Instructions to follow: What number of lines in the entries hold the string "place"? Answer with it alone.

########

Relaxed point defects in Bi3NiGe2Sb3O18 (P321)

Each is one defect in a periodic cell, named by the atoms that it adds and removes. Nearby atoms may have rearranged, and its site needn't be the most stable one. Unless it was free, the lattice is the bulk crystal's, which may come from another functional.

O in place of one Ni atom (Bi9Ge6Ni2O55Sb9, charge -4), loosely relaxed in r2SCAN:
81
Lattice="8.8612 0 -5.0072 -4.4306 7.674 -5.0072 4.4306 7.674 5.0072" pbc="T T T"
O 3.122 6.833 -8.307
O 4.374 11.193 -6.454
O 5.887 3.137 -6.35
O 7.545 6.011 -6.415
O -0.202 8.69 -6.397
O 1.369 5.796 -6.321
O 6.046 8.374 -6.176
O 3.075 8.729 -6.181
O 4.137 5.915 -5.977
Bi 5.867 5.158 -4.973
Bi 1.567 7.749 -5.012
Bi 5.926 10.159 -5.037
O 7.967 14.072 -4.678
O 8.572 1.683 -3.829
O -2.847 7.122 -3.75
O 4.285 4.153 -3.564
O 1.446 4.509 -3.55
O 8.66 6.66 -3.601
O 1.467 9.607 -3.596
O 3.227 11.85 -3.595
O 5.835 1.862 -3.499
O 7.537 4.196 -3.47
O -0.105 6.743 -3.463
O 5.814 6.966 -3.466
O 4.378 9.234 -3.467
O 7.6 9.31 -3.547
O -1.298 9.371 -3.5
O 3.118 6.87 -3.436
O 8.764 11.847 -3.367
O 5.936 12.179 -3.441
Sb 7.449 2.44 -2.477
Ge 4.446 2.594 -2.466
Ge 8.852 5.079 -2.514
Ge -0.016 5.162 -2.486
Sb 2.967 5.154 -2.46
Sb -1.571 7.696 -2.456
Sb 7.377 7.658 -2.47
Ge 0.03 10.236 -2.491
Sb 2.984 10.233 -2.472
Ge 4.455 12.815 -2.474
Ni 4.446 7.688 -2.413
Ge 8.863 10.209 -2.436
Sb 7.42 12.816 -2.265
O 10.308 5.816 -1.518
O 3.093 13.71 -1.477
O 5.876 3.28 -1.436
O -0.121 3.542 -1.436
O 3.164 3.51 -1.415
O 1.43 5.779 -1.361
O 7.614 6.015 -1.384
O 4.331 6.113 -1.378
O 5.878 8.359 -1.382
O 3.147 8.58 -1.374
O 8.753 8.604 -1.418
O -0.084 8.671 -1.439
O 1.454 10.889 -1.446
O 7.535 11.025 -1.36
O -1.228 11.218 -1.415
O 4.287 11.244 -1.384
Bi 5.928 5.073 -0.013
Bi 1.441 7.715 -0.031
Bi 10.515 7.653 -0.002
Bi 5.894 10.232 0.037
Bi 1.367 2.418 0.082
Bi 1.266 13.05 0.119
O 3.14 6.775 1.314
O 5.88 7.098 1.291
O 4.273 4.081 1.353
O 1.428 4.438 1.389
O 8.738 6.699 1.427
O 4.254 9.267 1.365
O 7.591 9.361 1.431
O 1.405 9.611 1.438
O 3.13 11.913 1.454
Ni 4.439 7.684 2.346
Sb 2.975 5.131 2.416
Sb 7.373 7.689 2.472
Sb 2.961 10.246 2.495
O 4.486 6.077 3.244
O 5.786 8.372 3.446
O 3.125 8.503 3.429

O in place of one Ni atom (Bi9Ge6Ni2O55Sb9, charge +3, atomic moments summing to 0.9 μB), loosely relaxed in r2SCAN:
81
Lattice="8.8612 0 -5.0072 -4.4306 7.674 -5.0072 4.4306 7.674 5.0072" pbc="T T T"
O 4.151 7.707 -8.051
O 4.386 11.089 -6.379
O 7.635 11.167 -6.372
O 1.451 5.969 -6.341
O 5.973 8.479 -6.325
O -0.167 8.651 -6.282
O 4.324 5.924 -6.135
O 2.941 8.623 -6.035
Bi 6.009 10.165 -5.051
Bi 5.92 5.043 -5.03
Bi 1.413 7.726 -4.945
O -2.784 6.973 -3.866
O 1.417 4.435 -3.66
O 8.671 6.585 -3.653
O -0.06 6.777 -3.661
O 8.433 1.272 -3.602
O 4.277 4.126 -3.583
O 3.013 6.87 -3.644
O 5.773 6.924 -3.623
O 4.427 9.264 -3.594
O 7.576 9.262 -3.648
O -1.291 9.395 -3.592
O 1.458 9.534 -3.646
O 3.195 11.904 -3.609
O 7.651 14.504 -3.59
O 7.704 3.955 -3.488
O 8.737 11.849 -3.497
O 5.978 12.33 -3.472
O 5.83 1.844 -3.417
Ge -0.011 5.112 -2.582
Sb 2.925 5.163 -2.588
Sb 7.324 7.564 -2.596
Ni 4.419 7.688 -2.572
Sb 3.039 10.24 -2.56
Ge 4.413 2.593 -2.453
Ge 8.891 5.04 -2.512
Sb -1.575 7.739 -2.535
Ge 0.027 10.225 -2.51
Ge 8.832 10.19 -2.548
Ge 4.458 12.837 -2.494
Sb 7.307 2.463 -2.256
Sb 7.479 12.82 -2.28
O -1.308 6.03 -1.596
O -0.173 3.561 -1.502
O 1.396 5.759 -1.492
O 7.573 5.939 -1.464
O 4.244 6.155 -1.511
O 5.819 8.262 -1.49
O 11.962 8.539 -1.452
O -0.084 8.632 -1.503
O 3.175 8.582 -1.502
O 8.636 8.593 -1.494
O 1.499 10.858 -1.481
O 7.499 11.017 -1.453
O 1.385 0.751 -1.42
O 5.783 3.321 -1.352
O 3.09 3.511 -1.418
O 10.272 5.779 -1.404
O 10.256 10.78 -1.418
O 4.371 11.244 -1.448
O 3.128 13.66 -1.384
O -0.094 13.837 -1.36
Bi 1.505 2.652 -0.082
Bi 1.488 7.657 -0.066
Bi 10.186 7.739 -0.117
Bi 5.864 5.216 0.021
Bi 5.876 10.143 -0.016
Bi 1.509 12.801 0.01
O 3.129 11.853 1.349
O 4.282 9.197 1.42
O 1.391 9.55 1.385
O 4.338 4.149 1.49
O 1.505 4.474 1.456
O 8.675 6.731 1.482
O 3.174 6.798 1.479
O 5.833 7.031 1.493
O 7.581 9.33 1.523
Ni 4.431 7.693 2.535
Sb 2.928 10.189 2.472
Sb 2.997 5.159 2.558
Sb 7.341 7.678 2.589

O in place of one Ni atom (Bi9Ge6Ni2O55Sb9, charge +1, atomic moments summing to 0.9 μB), loosely relaxed in r2SCAN:
81
Lattice="8.8612 0 -5.0072 -4.4306 7.674 -5.0072 4.4306 7.674 5.0072" pbc="T T T"
O 4.208 7.696 -8.055
O 4.34 11.103 -6.417
O 1.444 5.989 -6.317
O 6.009 8.5 -6.333
O -0.184 8.654 -6.296
O 4.313 5.929 -6.132
O 2.92 8.639 -6.055
Bi 6.023 10.194 -5.063
Bi 5.918 5.078 -5.029
Bi 1.423 7.727 -4.941
O -2.762 7.017 -3.86
O 8.673 6.57 -3.661
O 1.477 9.519 -3.661
O 8.451 1.271 -3.618
O 7.687 3.945 -3.559
O 4.267 4.123 -3.571
O 1.42 4.453 -3.641
O -0.069 6.771 -3.638
O 3.017 6.867 -3.608
O 5.777 6.921 -3.593
O 4.428 9.228 -3.554
O 7.603 9.243 -3.606
O -1.26 9.395 -3.614
O 3.228 11.882 -3.614
O 7.673 14.485 -3.582
O 8.7 11.823 -3.472
O 5.807 1.825 -3.431
O 5.964 12.374 -3.429
Ge -0.01 5.121 -2.565
Sb 2.923 5.154 -2.561
Sb 7.345 7.568 -2.586
Sb 3.059 10.222 -2.559
Ge 4.401 2.581 -2.455
Ge 8.878 5.002 -2.54
Ni 4.418 7.675 -2.536
Sb -1.557 7.76 -2.52
Ge 0.043 10.239 -2.546
Ge 8.819 10.191 -2.511
Ge 4.443 12.851 -2.482
Sb 7.309 2.46 -2.306
Sb 7.476 12.82 -2.27
O -1.306 6.045 -1.573
O -0.159 3.567 -1.468
O 1.399 5.772 -1.468
O 7.581 5.926 -1.493
O 4.252 6.119 -1.483
O 5.836 8.251 -1.47
O 11.943 8.543 -1.452
O 3.175 8.575 -1.463
O -0.063 8.653 -1.513
O 1.513 10.855 -1.535
O 1.361 0.742 -1.437
O 5.781 3.309 -1.378
O 3.069 3.492 -1.414
O 10.271 5.75 -1.435
O 8.661 8.576 -1.449
O 10.257 10.798 -1.395
O 7.508 11.032 -1.397
O -1.176 11.182 -1.417
O 4.355 11.259 -1.429
O 3.126 13.683 -1.399
Bi 1.495 2.613 -0.072
Bi 1.479 7.691 -0.052
Bi 10.212 7.69 -0.103
Bi 5.883 5.202 0.01
Bi 5.869 10.143 -0.014
Bi 1.466 12.779 0.012
O 4.336 4.153 1.413
O 1.502 4.449 1.424
O 3.145 6.809 1.446
O 4.267 9.229 1.436
O 1.393 9.576 1.408
O 3.141 11.865 1.387
O 8.65 6.733 1.459
O 5.809 7.038 1.474
O 7.566 9.331 1.518
Sb 2.999 5.154 2.513
Ni 4.398 7.7 2.514
Sb 2.93 10.21 2.494
Sb 7.319 7.68 2.573
O 4.318 6.161 3.587

O in place of one Ni atom (Bi9Ge6Ni2O55Sb9, charge -1, atomic moments summing to 0.9 μB), loosely relaxed in r2SCAN:
81
Lattice="8.8612 0 -5.0072 -4.4306 7.674 -5.0072 4.4306 7.674 5.0072" pbc="T T T"
O 4.41 9.248 -8.35
O 4.705 8.104 -7.543
O 5.801 8.414 -6.67
O 7.494 6.023 -6.54
O -0.178 8.674 -6.413
O 7.586 11.18 -6.433
O 4.331 11.317 -6.338
O 4.222 5.935 -6.226
O 3.095 8.894 -5.998
Bi 5.808 5.106 -5.077
Bi 1.583 7.679 -5.046
Bi 5.876 10.307 -4.903
O -2.803 6.985 -3.918
O 7.457 14.292 -3.775
O -1.275 9.349 -3.652
O 4.252 4.105 -3.581
O 1.441 4.442 -3.578
O -0.063 6.633 -3.609
O 8.675 6.648 -3.642
O 5.796 6.988 -3.58
O 7.562 9.302 -3.641
O 1.416 9.509 -3.564
O 3.139 11.807 -3.57
O 8.741 11.781 -3.557
O 5.846 12.043 -3.557
O 7.688 4.066 -3.545
O 3.13 6.828 -3.529
O 4.368 9.231 -3.474
O 5.929 1.852 -3.421
Sb -1.459 7.622 -2.689
Ge 4.432 2.553 -2.501
Ge -0.015 5.092 -2.521
Sb 2.947 5.15 -2.515
Ge 8.888 5.109 -2.526
Ni 4.435 7.661 -2.47
Sb 7.344 7.652 -2.547
Ge -0.024 10.215 -2.511
Sb 2.944 10.164 -2.481
Ge 8.819 10.201 -2.505
Ge 4.417 12.749 -2.503
Sb 7.44 12.861 -2.507
Sb 7.364 2.6 -2.286
O 1.422 0.749 -1.5
O 10.312 5.824 -1.457
O 7.568 6.006 -1.48
O -0.269 8.632 -1.466
O 8.639 8.644 -1.47
O 7.498 11.097 -1.492
O 5.837 13.439 -1.49
O 3.119 13.678 -1.457
O 5.769 3.358 -1.4
O 3.103 3.474 -1.428
O -0.167 3.552 -1.43
O 1.406 5.747 -1.412
O 4.305 6.091 -1.43
O 5.84 8.309 -1.423
O 3.14 8.512 -1.405
O 12.033 8.543 -1.419
O 1.412 10.775 -1.408
O 10.265 10.835 -1.413
O 4.25 11.205 -1.39
Bi 1.521 2.613 -0.094
Bi 5.916 5.191 0.013
Bi 1.454 7.675 0.001
Bi 5.924 10.21 -0.049
Bi 1.465 12.777 -0.015
Bi 10.405 7.607 0.065
O 4.319 4.129 1.426
O 1.491 4.491 1.414
O 8.675 6.631 1.393
O 3.149 6.824 1.425
O 5.835 7.049 1.419
O 4.298 9.246 1.438
O 7.63 9.309 1.402
O 1.408 9.529 1.438
O 3.139 11.832 1.415
Sb 3.002 5.163 2.501
Ni 4.446 7.711 2.486
Sb 7.376 7.668 2.491
Sb 2.936 10.189 2.511
O 4.378 6.138 3.527

O in place of one Ni atom (Bi9Ge6Ni2O55Sb9, charge -3, atomic moments summing to 0.9 μB), loosely relaxed in r2SCAN:
81
Lattice="8.8612 0 -5.0072 -4.4306 7.674 -5.0072 4.4306 7.674 5.0072" pbc="T T T"
O 2.964 6.849 -8.307
O 7.535 6.008 -6.418
O 4.365 11.196 -6.42
O 1.392 5.794 -6.314
O 6.033 8.396 -6.231
O 3.036 8.707 -6.236
O 4.212 5.916 -6.071
Bi 5.938 10.156 -5.061
Bi 5.884 5.123 -4.976
Bi 1.547 7.77 -5.011
O 7.99 14.271 -4.506
O 8.61 1.682 -3.789
O -2.842 7.047 -3.77
O 4.264 4.153 -3.586
O 8.693 6.663 -3.581
O 7.611 9.286 -3.567
O 1.472 9.616 -3.611
O 3.232 11.868 -3.594
O 5.831 1.907 -3.537
O 7.577 4.206 -3.465
O 1.435 4.493 -3.545
O -0.124 6.715 -3.479
O 3.115 6.859 -3.463
O 5.807 6.948 -3.503
O 4.374 9.223 -3.498
O -1.29 9.36 -3.518
O 8.737 11.852 -3.409
O 5.955 12.209 -3.447
Sb 7.451 2.466 -2.481
Ge 4.438 2.605 -2.477
Ge 8.875 5.087 -2.48
Ge -0.014 5.158 -2.478
Sb 2.961 5.154 -2.471
Sb 7.354 7.635 -2.505
Sb -1.573 7.68 -2.479
Ge 0.038 10.225 -2.493
Sb 3 10.232 -2.495
Ge 8.863 10.213 -2.492
Ge 4.471 12.819 -2.482
Ni 4.44 7.678 -2.44
Sb 7.418 12.753 -2.226
O 10.329 5.817 -1.452
O -0.083 8.653 -1.45
O 4.237 1.029 -1.402
O 5.873 3.285 -1.449
O -0.151 3.547 -1.433
O 3.172 3.519 -1.42
O 1.426 5.775 -1.363
O 7.622 6.03 -1.375
O 4.325 6.115 -1.392
O 5.875 8.349 -1.403
O 3.158 8.573 -1.399
O 8.719 8.617 -1.438
O 10.301 10.792 -1.368
O 1.475 10.862 -1.447
O 7.549 10.988 -1.354
O -1.216 11.197 -1.403
O 4.297 11.245 -1.397
O 3.123 13.712 -1.447
Bi 1.455 7.703 -0.051
Bi 10.3 7.804 -0.076
Bi 5.916 5.077 -0.018
Bi 5.876 10.206 0.043
Bi 1.369 2.462 0.097
Bi 1.461 12.935 0.096
O 4.292 4.098 1.388
O 1.449 4.448 1.436
O 8.726 6.721 1.442
O 3.15 6.773 1.36
O 5.863 7.066 1.353
O 4.264 9.243 1.387
O 7.592 9.346 1.417
O 1.414 9.609 1.414
O 3.139 11.893 1.436
Ni 4.433 7.675 2.402
Sb 2.995 5.138 2.465
Sb 7.359 7.697 2.499
Sb 2.962 10.227 2.493
O 4.455 6.1 3.371
O 5.788 8.386 3.482
O 3.1 8.509 3.461

O in place of one Bi atom (Bi8Ge6Ni3O55Sb9, charge -1), loosely relaxed in r2SCAN:
81
Lattice="8.8612 0 -5.0072 -4.4306 7.674 -5.0072 4.4306 7.674 5.0072" pbc="T T T"
Ni 4.457 7.632 -7.487
O 5.864 8.307 -6.462
O 5.891 3.176 -6.419
O 7.54 5.991 -6.414
O 4.381 6.057 -6.449
O 3.237 8.485 -6.396
O 4.303 11.215 -6.405
O 7.598 11.181 -6.428
Bi 5.962 5.1 -5.045
Bi 5.938 10.242 -5.007
O 2.47 7.834 -4.533
O 3.134 7.068 -3.783
O 4.246 4.095 -3.553
O 7.616 4.109 -3.569
O 1.437 4.438 -3.585
O -0.241 6.618 -3.599
O 8.688 6.652 -3.619
O -3.038 6.992 -3.595
O 5.831 7.04 -3.614
O 7.589 9.313 -3.575
O -1.333 9.36 -3.551
O 8.722 11.784 -3.555
O 3.141 11.898 -3.627
O 5.882 12.124 -3.64
O 8.737 1.515 -3.508
O 5.86 1.864 -3.529
O 4.411 9.34 -3.507
O 1.407 9.625 -3.548
O 7.578 14.455 -3.546
Ge -0.042 5.12 -2.555
Ni 4.455 7.765 -2.554
Sb 2.915 5.021 -2.453
Ge 8.866 5.083 -2.516
Sb -1.481 7.653 -2.544
Sb 7.368 7.653 -2.519
Ge -0.01 10.232 -2.504
Sb 2.935 10.25 -2.522
Ge 8.865 10.218 -2.491
Ge 4.458 12.802 -2.485
Sb 7.382 12.8 -2.473
Ge 4.424 2.506 -2.448
Sb 7.39 2.488 -2.418
O 4.23 6.166 -1.614
O 1.41 5.83 -1.491
O 7.567 5.989 -1.462
O 3.129 8.562 -1.492
O 3.093 13.66 -1.472
O 1.386 0.67 -1.432
O 4.197 1.018 -1.408
O 5.866 3.228 -1.408
O -0.13 3.559 -1.45
O 10.282 5.787 -1.443
O 5.847 8.304 -1.419
O 12.019 8.529 -1.429
O 8.701 8.633 -1.425
O -0.174 8.662 -1.418
O 1.425 10.908 -1.396
O 7.602 11.12 -1.403
O 4.248 11.229 -1.441
O 5.856 13.368 -1.441
O -0.108 13.792 -1.431
O 3.14 3.464 -1.335
Bi 1.45 2.489 0.043
Bi 1.485 7.706 -0.019
Bi 5.924 10.21 -0.02
Bi 1.502 12.81 -0.003
Bi 5.929 5.117 0.052
Bi 10.357 7.655 0.066
O 4.299 4.148 1.431
O 1.456 4.463 1.42
O 8.699 6.686 1.408
O 3.152 6.801 1.424
O 4.334 9.206 1.442
O 7.542 9.336 1.402
O 3.143 11.804 1.395
O 5.849 6.992 1.456
O 1.432 9.533 1.45
Sb 2.971 5.154 2.503
Ni 4.442 7.666 2.508
Sb 7.378 7.683 2.533
Sb 2.986 10.18 2.511

O in place of one Bi atom (Bi8Ge6Ni3O55Sb9, charge -3), loosely relaxed in r2SCAN:
81
Lattice="8.8612 0 -5.0072 -4.4306 7.674 -5.0072 4.4306 7.674 5.0072" pbc="T T T"
Ni 4.438 7.687 -7.533
O 4.364 6.106 -6.481
O 5.848 8.341 -6.484
O 3.218 8.542 -6.459
O 5.899 3.213 -6.427
O 7.544 6.019 -6.389
O 4.309 11.227 -6.427
Bi 5.916 5.164 -5.014
Bi 5.885 10.206 -4.997
O 2.218 7.323 -4.175
O 3.33 6.715 -3.743
O 8.746 1.558 -3.598
O 5.85 1.891 -3.574
O 4.26 4.108 -3.563
O 7.594 4.159 -3.567
O -0.308 6.595 -3.618
O 8.7 6.682 -3.578
O -3.033 6.998 -3.617
O 7.6 9.328 -3.564
O -1.338 9.37 -3.555
O 1.372 9.722 -3.626
O 8.722 11.815 -3.559
O 3.184 11.863 -3.637
O 5.897 12.116 -3.648
O 7.567 14.476 -3.567
O 1.44 4.453 -3.52
O 5.89 7.012 -3.542
O 4.37 9.246 -3.546
Sb -1.502 7.654 -2.556
Sb 2.917 10.183 -2.575
Ge 4.413 2.535 -2.48
Sb 7.396 2.496 -2.459
Ge -0.026 5.143 -2.537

########

Solution: 7